Problem details: Write out the listing below exactly, beginning at its first line and ending with the line that contains "Calculated properties".

Data:
## Au2Cs3KP2 (space group Pm)
r2SCAN results
mean distance from P to its 2 nearest neighbours: 2.400 Å

## Rb2K2Ag2AsP (space group Pm)
HSE06 results
mean distance from P to its 2 nearest neighbours: 2.451 Å
mean distance from As to its 2 nearest neighbours: 2.549 Å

Calculated properties

Cs2PO4 (space group P21/m) was studied in r2SCAN+rVV10 shifted to the HSE06 gap, where its refractive index at long wavelengths equals 1.78, its electronic permittivity equals 3.16, its refractive index at 589 nm equals 1.60, its birefringence at long wavelengths equals 0.256, its birefringence at 589 nm equals 0.164 and its onset of direct absorption at 1 per μm equals 1.30 eV.
Within r2SCAN shifted to the HSE06 gap, La2ScInO6 (space group P21/c, No. 14) is found to have a refractive index at long wavelengths of 2.03, an electronic permittivity of 4.11, a refractive index at 589 nm of 2.06, a birefringence at long wavelengths of 0.033, a birefringence at 589 nm of 0.035 and a Abbe number of 41.
CsK2Au3Bi2 (space group R-3m) was studied in r2SCAN shifted to the HSE06 gap + SOC, where its refractive index at long wavelengths equals 3.37, its electronic permittivity equals 11.4, its refractive index at 589 nm equals 4.17, its birefringence at long wavelengths equals 0.017, its birefringence at 589 nm equals 0.274 and its onset of direct absorption at 1 per μm equals 1.07 eV.
NaLaBe2H8 (space group P-3, No. 147) was studied in r2SCAN shifted to the HSE06 gap, where its refractive index at long wavelengths equals 1.87, its electronic permittivity equals 3.48, its refractive index at 589 nm equals 1.93, its birefringence at long wavelengths equals 0.035, its birefringence at 589 nm equals 0.050 and its Abbe number equals 20.
Within r2SCAN+rVV10 shifted to the HSE06 gap, CsBaSb (space group P63/mmc) is found to have a refractive index at long wavelengths of 2.89, an electronic permittivity of 8.37, a refractive index at 589 nm of 3.75, a birefringence at long wavelengths of 0.054, a birefringence at 589 nm of 0.039 and an onset of direct absorption at 1 per μm of 1.30 eV.
double perovskite Sr2CuWO6 was studied in r2SCAN shifted to the HSE06 gap, where its refractive index at long wavelengths equals 2.10, its electronic permittivity equals 4.39, its refractive index at 589 nm equals 2.15, its birefringence at long wavelengths equals 0.159, its birefringence at 589 nm equals 0.197 and its Abbe number equals 25.
CaBi2GaO6 (space group R3, No. 146) was studied in r2SCAN shifted to the HSE06 gap, where its refractive index at long wavelengths equals 2.43, its electronic permittivity equals 5.90, its refractive index at 589 nm equals 2.46, its birefringence at long wavelengths equals 0.098, its birefringence at 589 nm equals 0.335 and its onset of direct absorption at 1 per μm equals 1.38 eV.
Within r2SCAN+rVV10 shifted to the HSE06 gap, RbMnAs (space group P4/nmm, No. 129) is found to have a refractive index at long wavelengths of 2.72, an electronic permittivity of 7.37, a refractive index at 589 nm of 3.29, a birefringence at long wavelengths of 0.218, a birefringence at 589 nm of 0.391 and an onset of direct absorption at 1 per μm of 1.78 eV.
LiCaVO4 (space group Cmcm, No. 63) was studied in r2SCAN shifted to the HSE06 gap, where its refractive index at long wavelengths equals 1.88, its electronic permittivity equals 3.55, its refractive index at 589 nm equals 1.93, its birefringence at long wavelengths equals 0.067, its birefringence at 589 nm equals 0.072 and its Abbe number equals 31.
Sr2CaWN4 (space group Pmn21) was studied in r2SCAN shifted to the HSE06 gap, where its refractive index at long wavelengths equals 2.20, its electronic permittivity equals 4.84, its refractive index at 589 nm equals 2.30, its birefringence at long wavelengths equals 0.026, its birefringence at 589 nm equals 0.035 and its Abbe number equals 17.
K2YNpSe4 (space group P2/m, No. 10) was studied in r2SCAN+rVV10 shifted to the HSE06 gap, where its refractive index at long wavelengths equals 2.33, its electronic permittivity equals 5.45, its refractive index at 589 nm equals 2.59, its birefringence at long wavelengths equals 0.301, its birefringence at 589 nm equals 0.470 and its onset of direct absorption at 1 per μm equals 1.61 eV.
Ca2YPaSb4 (space group P2/m, No. 10) was studied in r2SCAN+rVV10 shifted to the HSE06 gap, where its refractive index at long wavelengths equals 4.05, its electronic permittivity equals 16.4, its refractive index at 589 nm equals 3.38, its birefringence at long wavelengths equals 0.321, its birefringence at 589 nm equals 0.278 and its onset of direct absorption at 1 per μm equals 0.66 eV.
Within r2SCAN+U shifted to the HSE06 gap, Ba2YMoO6 (space group P21/c, No. 14) is found to have a refractive index at long wavelengths of 2.25, an electronic permittivity of 5.07, a refractive index at 589 nm of 1.71, a birefringence at long wavelengths of 0.033, a birefringence at 589 nm of 0.502 and an onset of direct absorption at 1 per μm of 1.76 eV.
Within r2SCAN+U shifted to the HSE06 gap, Fe2WO6 (space group Pnnm, No. 58) is found to have a refractive index at long wavelengths of 2.34, an electronic permittivity of 5.48, a refractive index at 589 nm of 2.48, a birefringence at long wavelengths of 0.187, a birefringence at 589 nm of 0.207 and a Abbe number of 13.
Within r2SCAN+rVV10 shifted to the HSE06 gap, KNa2BS3 (space group Pmmn, No. 59) is found to have a refractive index at long wavelengths of 1.85, an electronic permittivity of 3.44, a refractive index at 589 nm of 1.91, a birefringence at long wavelengths of 0.208, a birefringence at 589 nm of 0.244 and a Abbe number of 20.
Within r2SCAN+rVV10 shifted to the HSE06 gap, C20H18Br4Cl2I2N2O2 (space group P-1, No. 2) is found to have a refractive index at long wavelengths of 1.99, an electronic permittivity of 3.97, a birefringence at long wavelengths of 0.396, a birefringence at 589 nm of 1.910, an onset of direct absorption at 1 per μm of 1.75 eV and a calculated onset above band gap of 0.02 eV.
KTlBa2F8 (space group P2/m) was studied in r2SCAN shifted to the HSE06 gap, where its refractive index at long wavelengths equals 1.53, its electronic permittivity equals 2.33, its refractive index at 589 nm equals 1.54, its birefringence at long wavelengths equals 0.030, its birefringence at 589 nm equals 0.031 and its Abbe number equals 56.
Within r2SCAN shifted to the HSE06 gap + SOC, Cd2PAt (space group I-42d, No. 122) is found to have a refractive index at long wavelengths of 2.70, an electronic permittivity of 7.29, a refractive index at 589 nm of 2.98, a birefringence at long wavelengths of 0.048, a birefringence at 589 nm of 0.021 and an onset of direct absorption at 1 per μm of 1.24 eV.
C9H8N2S (space group P43, No. 78) was studied in r2SCAN+rVV10 shifted to the HSE06 gap, where its refractive index at long wavelengths equals 1.90, its electronic permittivity equals 3.63, its refractive index at 589 nm equals 1.99, its birefringence at long wavelengths equals 0.051, its birefringence at 589 nm equals 0.048 and its Abbe number equals 13.
Tl3Er2SbS6 (space group C2/m, No. 12) was studied in r2SCAN+rVV10 shifted to the HSE06 gap, where its refractive index at long wavelengths equals 3.00, its electronic permittivity equals 8.98, its refractive index at 589 nm equals 3.58, its birefringence at long wavelengths equals 0.039, its birefringence at 589 nm equals 0.102 and its onset of direct absorption at 1 per μm equals 1.80 eV.
Within r2SCAN+rVV10 shifted to the HSE06 gap, Cs6Br2Cl3F (space group C2/m, No. 12) is found to have a refractive index at long wavelengths of 1.60, an electronic permittivity of 2.54, a refractive index at 589 nm of 1.61, a birefringence at long wavelengths of 0.005, a birefringence at 589 nm of 0.005 and a Abbe number of 45.
Cs6H5Br (space group C2/m) was studied in r2SCAN+rVV10 shifted to the HSE06 gap, where its refractive index at long wavelengths equals 1.68, its electronic permittivity equals 2.81, its refractive index at 589 nm equals 1.72, its birefringence at long wavelengths equals 0.002, its birefringence at 589 nm equals 0.003 and its Abbe number equals 18.
Within r2SCAN+U shifted to the HSE06 gap, KCe2Cl4F3 (space group Cmmm, No. 65) is found to have a refractive index at long wavelengths of 1.56, an electronic permittivity of 2.45, a refractive index at 589 nm of 1.58, a birefringence at long wavelengths of 0.098, a birefringence at 589 nm of 0.104 and a Abbe number of 63.
RaTc2O8 (space group C2/m) was studied in r2SCAN shifted to the HSE06 gap, where its refractive index at long wavelengths equals 2.01, its electronic permittivity equals 4.03, its refractive index at 589 nm equals 2.07, its birefringence at long wavelengths equals 0.047, its birefringence at 589 nm equals 0.053 and its Abbe number equals 22.
Ra3Bi2O6 (space group I4/mmm) was studied in r2SCAN shifted to the HSE06 gap + SOC, where its refractive index at long wavelengths equals 2.43, its electronic permittivity equals 5.88, its refractive index at 589 nm equals 2.58, its birefringence at long wavelengths equals 0.266, its birefringence at 589 nm equals 0.296 and its onset of direct absorption at 1 per μm equals 1.48 eV.
RbAg2PO4 (space group I-42m, No. 121) was studied in r2SCAN shifted to the HSE06 gap, where its refractive index at long wavelengths equals 1.79, its electronic permittivity equals 3.20, its refractive index at 589 nm equals 1.82, its birefringence at long wavelengths equals 0.010, its birefringence at 589 nm equals 0.013 and its Abbe number equals 39.
Within r2SCAN+rVV10 shifted to the HSE06 gap, C4H7CdIN2OS2 (space group P21/c) is found to have a refractive index at long wavelengths of 1.88, an electronic permittivity of 3.53, a refractive index at 589 nm of 1.93, a birefringence at long wavelengths of 0.200, a birefringence at 589 nm of 0.220 and a Abbe number of 23.
Within r2SCAN shifted to the HSE06 gap, Ba2(O2)F2 (space group P21/c) is found to have a refractive index at long wavelengths of 1.66, an electronic permittivity of 2.74, a refractive index at 589 nm of 1.67, a birefringence at long wavelengths of 0.066, a birefringence at 589 nm of 0.072 and a Abbe number of 52.
Li2Np2VS6 (space group C2/m, No. 12) was studied in r2SCAN shifted to the HSE06 gap, where its refractive index at long wavelengths equals 2.72, its electronic permittivity equals 7.40, its refractive index at 589 nm equals 3.44, its birefringence at long wavelengths equals 0.579, its birefringence at 589 nm equals 1.591 and its onset of direct absorption at 1 per μm equals 1.43 eV.
Within r2SCAN shifted to the HSE06 gap, BaSrYNbO6 (space group F-43m, No. 216) is found to have a refractive index at long wavelengths of 2.02, an electronic permittivity of 4.10, a refractive index at 589 nm of 2.07, a Abbe number of 31, an onset of direct absorption at 1 per μm of 4.81 eV and a calculated onset above band gap of 0.30 eV.
Li3YSc2Se6 (space group C2/m, No. 12) was studied in r2SCAN shifted to the HSE06 gap, where its refractive index at long wavelengths equals 2.56, its electronic permittivity equals 6.53, its refractive index at 589 nm equals 2.78, its birefringence at long wavelengths equals 0.147, its birefringence at 589 nm equals 0.225 and its onset of direct absorption at 1 per μm equals 3.05 eV.
Within r2SCAN+rVV10 shifted to the HSE06 gap, ZnIn3AsTe4 (space group P1, No. 1) is found to have a refractive index at long wavelengths of 3.03, an electronic permittivity of 9.16, a refractive index at 589 nm of 3.59, a birefringence at long wavelengths of 0.045, a birefringence at 589 nm of 0.083 and an onset of direct absorption at 1 per μm of 1.53 eV.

Response for this exercise:
## Au2Cs3KP2 (space group Pm)
r2SCAN results
mean distance from P to its 2 nearest neighbours: 2.400 Å

## Rb2K2Ag2AsP (space group Pm)
HSE06 results
mean distance from P to its 2 nearest neighbours: 2.451 Å
mean distance from As to its 2 nearest neighbours: 2.549 Å

Calculated properties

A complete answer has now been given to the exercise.